YOUR ASSIGNMENT
Exactly as they appear, restate the lines of the material, from the first through the one containing "(111) face of".

+++ MATERIALS PROVIDED +++

H-covered Si(001)-2×1 with rebonded SB steps, reaction GeH4(g) + H* → GeH3* + H2(g) (exchange with a surface group; the molecule's Ge atom gives one of its own H atoms to the leaving group, and takes the surface's) at a surface Si atom that is rebonded to a step, 4.73 nm² cell / r2SCAN+rVV10 (remark: not checked against measurements) / transition-state energy relative to the adsorbed state: 2.03 eV / relative energy of the transition state (zero = separated reactants): 1.82 eV / backward barrier from the adsorbed products: 2.11 eV / energetic span δE, max(E$_{j}$ − E$_{i}$) with state j after state i, desorption included: 2.03 eV
alpha-cristobalite SiO$_{2}$ (101) surface, single silanol coverage 4.9 /nm², reaction O-SiMe2(NMe2)* + H2 → O-SiHMe2* + HNMe2 (co-reactant's ligand exchange; following O-H* + SiMe2(NMe2)2 → O-SiMe2(NMe2)* + HNMe2; the grafted Si is bonded to one O of the surface), 1.63 nm² cell / ωB97M-V//r2SCAN+rVV10 with a CCSD(T) cluster correction (remark: r2SCAN+rVV10 missed its lab check on barriers) / transition-state energy relative to the adsorbed state: 2.24 eV / relative energy of the transition state (zero = separated reactants): 2.16 eV / backward barrier from the adsorbed products: 1.48 eV
(111) face of germanium capped with chlorine atoms, reaction AsH3(g) + Cl* → AsH2* + HCl(g) (exchange with a surface group; the two bonds swap partners) at a surface Ge atom, 1.25 nm² cell / HSE06-D3(BJ)//r2SCAN+rVV10 with a CCSD(T) cluster correction (remark: not checked against measurements) / transition-state energy relative to the adsorbed state: 1.66 eV / relative energy of the transition state (zero = separated reactants): 1.51 eV / backward barrier from the adsorbed products: 1.89 eV / energetic span δE, max(E$_{j}$ − E$_{i}$) with state j after state i, desorption included: 1.66 eV
Si$_{0.5}$Ge$_{0.5}$(100) (2×1) reconstruction with one H on each atom of the dimers, etch step (*Ge)(*GeH)(*Si)SiH + HF(g) → (*Ge)(*Si)SiHF + *GeH2 (HF breaking the Si-Ge dimer bond), at a site where one Si atom starts bonded to H at 1.49, Si at 2.36, Ge at 2.40, Ge at 2.45 Å, 1.22 nm² cell / r2SCAN+rVV10 (remark: this method missed its lab check on barriers; one random arrangement of the alloy) / ΔE‡ relative to the adsorbed state: 1.46 eV / apparent activation barrier relative to the separated reactants: 1.23 eV / reverse activation barrier, E$_{a}$,rev: 2.41 eV / overall barrier height, max(E$_{j}$ − E$_{i}$) for state j after state i: 1.46 eV
amorphous CaMgSi2O6, reaction Mg-O + H2O → Mg-OH + H-O of one molecule with one Mg-O bond, at one 1.91 Å bond picked as typical, with the attacked Mg bonded to 4 O, and the leaving O to 1 Si, 1 Mg and 1 Ca at angles of 98° and 142° to the bond / r2SCAN on r2SCAN+rVV10 geometries (remark: barely checked against measurements; a learned potential made the glass; other bonds change too; probably about 0.2 eV too low, to judge by coupled cluster on molecules; the search is unsure in glasses with a metal; includes the molecule's move from another atom, where it may react more easily; the attacked bond doesn't fully break) / activation barrier ΔE‡ referenced to the molecule's most stable precursor state at the bond: 1.11 eV
(0001)-oriented α-Al$_{2}$O$_{3}$ with a hydroxylated surface, 15.3 bridge-bonded OH per nm², reaction O-H* + O-SiHCl2* → (O)2SiHCl* + HCl (later ligand exchange; following O-H* + SiHCl3 → O-SiHCl2* + HCl; the grafted Si is bonded to one O of the surface), 1.37 nm² cell / HSE06-D3(BJ)//r2SCAN+rVV10 (remark: r2SCAN+rVV10 missed its lab check on barriers) / barrier height: 0.42 eV / backward barrier from the adsorbed products: 0.15 eV / energetic span δE, max(E$_{j}$ − E$_{i}$) with state j after state i, desorption included: 0.61 eV
β-Si$_{3}$N$_{4}$(0001) with mixed NH$_{2}$ (6.0 per nm²) and NH (6.0 per nm²) termination, reaction N-SiH2I* + NH3 → N-SiH2(NH2)* + HI (co-reactant's ligand exchange; following N-H* + SiH2I2 → N-SiH2I* + HI; the grafted Si is bonded to one NH of the surface), 1.50 nm² cell / ωB97M-V//r2SCAN+rVV10 (remark: r2SCAN+rVV10 missed its lab check on barriers) / transition-state energy relative to the adsorbed state: 0.41 eV / relative energy of the transition state (zero = separated reactants): 0.10 eV / backward barrier from the adsorbed products: 0.63 eV / energetic span δE, max(E$_{j}$ − E$_{i}$) with state j after state i, desorption included: 0.98 eV
amorphous TiO$_{2}$ with 4.1 OH per 100 Å² of surface, reaction Ru(PhEt)(Et-chd) → Ru(PhEt)* + Et-chd (Ru(PhEt)(Et-chd) = (1-ethyl-1,4-cyclohexadiene)(ethylbenzene)ruthenium), 1.46 nm² cell / HSE06-D3(BJ)//r2SCAN+rVV10 (remark: r2SCAN+rVV10 missed its lab check on barriers; a higher saddle may lie on the way; a lower path may exist; crowded by its periodic images; its electronic state is in doubt; may be too low, as electrons probably enter the slab's coarsely sampled conduction band; one patch of a glass that a learned potential made) / ΔE‡ (from the adsorbed state): 1.53 eV
hydroxylated HfO$_{2}$ (monoclinic) ($\bar{1}$11), 2.3 terminal + 2.3 bridging OH/nm^2, reaction O-Hf(C5H5)(NMe2)2* + O3 → O-Hf(C5H5)(NMe2)(NMeCH2-OOOH)* (oxidant's insertion; following O-H* + HfCp(NMe2)3 → O-Hf(C5H5)(NMe2)2* + HNMe2; the grafted Hf is bonded to two O of the surface), 1.31 nm² cell / r2SCAN+rVV10 (remark: not checked against measurements; a barrierless path may exist; a higher saddle may lie on the way; an electron probably moves on adsorption; one determinant describes ozone poorly; the surface has already gained unpaired spins) / transition-state energy relative to the adsorbed state: 1.30 eV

+++

ANSWER BOX
H-covered Si(001)-2×1 with rebonded SB steps, reaction GeH4(g) + H* → GeH3* + H2(g) (exchange with a surface group; the molecule's Ge atom gives one of its own H atoms to the leaving group, and takes the surface's) at a surface Si atom that is rebonded to a step, 4.73 nm² cell / r2SCAN+rVV10 (remark: not checked against measurements) / transition-state energy relative to the adsorbed state: 2.03 eV / relative energy of the transition state (zero = separated reactants): 1.82 eV / backward barrier from the adsorbed products: 2.11 eV / energetic span δE, max(E$_{j}$ − E$_{i}$) with state j after state i, desorption included: 2.03 eV
alpha-cristobalite SiO$_{2}$ (101) surface, single silanol coverage 4.9 /nm², reaction O-SiMe2(NMe2)* + H2 → O-SiHMe2* + HNMe2 (co-reactant's ligand exchange; following O-H* + SiMe2(NMe2)2 → O-SiMe2(NMe2)* + HNMe2; the grafted Si is bonded to one O of the surface), 1.63 nm² cell / ωB97M-V//r2SCAN+rVV10 with a CCSD(T) cluster correction (remark: r2SCAN+rVV10 missed its lab check on barriers) / transition-state energy relative to the adsorbed state: 2.24 eV / relative energy of the transition state (zero = separated reactants): 2.16 eV / backward barrier from the adsorbed products: 1.48 eV
(111) face of germanium capped with chlorine atoms, reaction AsH3(g) + Cl* → AsH2* + HCl(g) (exchange with a surface group; the two bonds swap partners) at a surface Ge atom, 1.25 nm² cell / HSE06-D3(BJ)//r2SCAN+rVV10 with a CCSD(T) cluster correction (remark: not checked against measurements) / transition-state energy relative to the adsorbed state: 1.66 eV / relative energy of the transition state (zero = separated reactants): 1.51 eV / backward barrier from the adsorbed products: 1.89 eV / energetic span δE, max(E$_{j}$ − E$_{i}$) with state j after state i, desorption included: 1.66 eV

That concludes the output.